• _WORK TO BE COMPLETED_
All entries are to be given again verbatim.
MATERIAL FOR THIS EXERCISE section start
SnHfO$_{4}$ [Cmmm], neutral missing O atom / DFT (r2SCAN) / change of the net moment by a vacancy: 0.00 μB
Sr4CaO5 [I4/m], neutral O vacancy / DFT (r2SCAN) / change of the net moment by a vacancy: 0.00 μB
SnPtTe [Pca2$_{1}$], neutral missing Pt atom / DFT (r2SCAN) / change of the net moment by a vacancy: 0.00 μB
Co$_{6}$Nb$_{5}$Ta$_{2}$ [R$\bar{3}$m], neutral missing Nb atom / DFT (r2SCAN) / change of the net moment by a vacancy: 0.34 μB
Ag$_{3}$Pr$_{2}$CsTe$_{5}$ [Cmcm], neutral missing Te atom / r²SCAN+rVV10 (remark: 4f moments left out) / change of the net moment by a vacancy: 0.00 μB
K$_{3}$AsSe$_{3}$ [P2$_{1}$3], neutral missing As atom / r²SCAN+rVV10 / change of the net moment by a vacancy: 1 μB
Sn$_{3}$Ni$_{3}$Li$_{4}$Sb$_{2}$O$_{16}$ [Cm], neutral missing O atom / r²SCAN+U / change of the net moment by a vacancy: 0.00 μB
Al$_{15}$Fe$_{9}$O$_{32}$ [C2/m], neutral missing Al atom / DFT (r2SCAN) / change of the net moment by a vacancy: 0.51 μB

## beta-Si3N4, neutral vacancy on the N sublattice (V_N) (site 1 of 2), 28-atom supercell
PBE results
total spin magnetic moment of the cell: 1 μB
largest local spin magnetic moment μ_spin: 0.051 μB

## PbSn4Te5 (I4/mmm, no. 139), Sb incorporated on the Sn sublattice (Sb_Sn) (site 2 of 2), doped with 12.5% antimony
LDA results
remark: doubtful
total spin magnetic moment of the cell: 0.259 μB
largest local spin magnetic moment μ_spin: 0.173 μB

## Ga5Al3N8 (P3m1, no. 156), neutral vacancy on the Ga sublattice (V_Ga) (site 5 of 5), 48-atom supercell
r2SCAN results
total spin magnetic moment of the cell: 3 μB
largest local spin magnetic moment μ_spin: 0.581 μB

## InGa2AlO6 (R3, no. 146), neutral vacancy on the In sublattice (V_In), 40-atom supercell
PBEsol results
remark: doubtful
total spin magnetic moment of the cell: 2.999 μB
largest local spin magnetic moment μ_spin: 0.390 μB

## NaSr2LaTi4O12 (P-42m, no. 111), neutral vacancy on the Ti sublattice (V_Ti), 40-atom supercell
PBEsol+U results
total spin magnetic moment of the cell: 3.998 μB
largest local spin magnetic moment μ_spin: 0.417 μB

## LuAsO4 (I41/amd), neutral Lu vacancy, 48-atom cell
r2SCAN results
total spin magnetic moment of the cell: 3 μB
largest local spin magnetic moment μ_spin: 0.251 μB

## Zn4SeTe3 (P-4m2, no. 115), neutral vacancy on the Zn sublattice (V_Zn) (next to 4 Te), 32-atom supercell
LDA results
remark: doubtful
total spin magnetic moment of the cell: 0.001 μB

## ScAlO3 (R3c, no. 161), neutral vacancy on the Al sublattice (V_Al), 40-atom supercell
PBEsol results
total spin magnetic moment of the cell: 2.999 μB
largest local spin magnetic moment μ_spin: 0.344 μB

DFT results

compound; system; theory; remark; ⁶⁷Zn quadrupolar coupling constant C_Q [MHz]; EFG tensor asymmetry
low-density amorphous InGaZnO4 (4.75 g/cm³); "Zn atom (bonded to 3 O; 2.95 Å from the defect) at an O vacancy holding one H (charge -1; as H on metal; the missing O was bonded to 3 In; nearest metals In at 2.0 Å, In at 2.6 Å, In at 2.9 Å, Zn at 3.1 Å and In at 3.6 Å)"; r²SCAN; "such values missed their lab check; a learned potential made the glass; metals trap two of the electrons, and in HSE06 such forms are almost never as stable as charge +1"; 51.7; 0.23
MATERIAL FOR THIS EXERCISE section end
• _WRITTEN ANSWER_
SnHfO$_{4}$ [Cmmm], neutral missing O atom / DFT (r2SCAN) / change of the net moment by a vacancy: 0.00 μB
Sr4CaO5 [I4/m], neutral O vacancy / DFT (r2SCAN) / change of the net moment by a vacancy: 0.00 μB
SnPtTe [Pca2$_{1}$], neutral missing Pt atom / DFT (r2SCAN) / change of the net moment by a vacancy: 0.00 μB
Co$_{6}$Nb$_{5}$Ta$_{2}$ [R$\bar{3}$m], neutral missing Nb atom / DFT (r2SCAN) / change of the net moment by a vacancy: 0.34 μB
Ag$_{3}$Pr$_{2}$CsTe$_{5}$ [Cmcm], neutral missing Te atom / r²SCAN+rVV10 (remark: 4f moments left out) / change of the net moment by a vacancy: 0.00 μB
K$_{3}$AsSe$_{3}$ [P2$_{1}$3], neutral missing As atom / r²SCAN+rVV10 / change of the net moment by a vacancy: 1 μB
Sn$_{3}$Ni$_{3}$Li$_{4}$Sb$_{2}$O$_{16}$ [Cm], neutral missing O atom / r²SCAN+U / change of the net moment by a vacancy: 0.00 μB
Al$_{15}$Fe$_{9}$O$_{32}$ [C2/m], neutral missing Al atom / DFT (r2SCAN) / change of the net moment by a vacancy: 0.51 μB

## beta-Si3N4, neutral vacancy on the N sublattice (V_N) (site 1 of 2), 28-atom supercell
PBE results
total spin magnetic moment of the cell: 1 μB
largest local spin magnetic moment μ_spin: 0.051 μB

## PbSn4Te5 (I4/mmm, no. 139), Sb incorporated on the Sn sublattice (Sb_Sn) (site 2 of 2), doped with 12.5% antimony
LDA results
remark: doubtful
total spin magnetic moment of the cell: 0.259 μB
largest local spin magnetic moment μ_spin: 0.173 μB

## Ga5Al3N8 (P3m1, no. 156), neutral vacancy on the Ga sublattice (V_Ga) (site 5 of 5), 48-atom supercell
r2SCAN results
total spin magnetic moment of the cell: 3 μB
largest local spin magnetic moment μ_spin: 0.581 μB

## InGa2AlO6 (R3, no. 146), neutral vacancy on the In sublattice (V_In), 40-atom supercell
PBEsol results
remark: doubtful
total spin magnetic moment of the cell: 2.999 μB
largest local spin magnetic moment μ_spin: 0.390 μB

## NaSr2LaTi4O12 (P-42m, no. 111), neutral vacancy on the Ti sublattice (V_Ti), 40-atom supercell
PBEsol+U results
total spin magnetic moment of the cell: 3.998 μB
largest local spin magnetic moment μ_spin: 0.417 μB

## LuAsO4 (I41/amd), neutral Lu vacancy, 48-atom cell
r2SCAN results
total spin magnetic moment of the cell: 3 μB
largest local spin magnetic moment μ_spin: 0.251 μB

## Zn4SeTe3 (P-4m2, no. 115), neutral vacancy on the Zn sublattice (V_Zn) (next to 4 Te), 32-atom supercell
LDA results
remark: doubtful
total spin magnetic moment of the cell: 0.001 μB

## ScAlO3 (R3c, no. 161), neutral vacancy on the Al sublattice (V_Al), 40-atom supercell
PBEsol results
total spin magnetic moment of the cell: 2.999 μB
largest local spin magnetic moment μ_spin: 0.344 μB

DFT results

compound; system; theory; remark; ⁶⁷Zn quadrupolar coupling constant C_Q [MHz]; EFG tensor asymmetry
low-density amorphous InGaZnO4 (4.75 g/cm³); "Zn atom (bonded to 3 O; 2.95 Å from the defect) at an O vacancy holding one H (charge -1; as H on metal; the missing O was bonded to 3 In; nearest metals In at 2.0 Å, In at 2.6 Å, In at 2.9 Å, Zn at 3.1 Å and In at 3.6 Å)"; r²SCAN; "such values missed their lab check; a learned potential made the glass; metals trap two of the electrons, and in HSE06 such forms are almost never as stable as charge +1"; 51.7; 0.23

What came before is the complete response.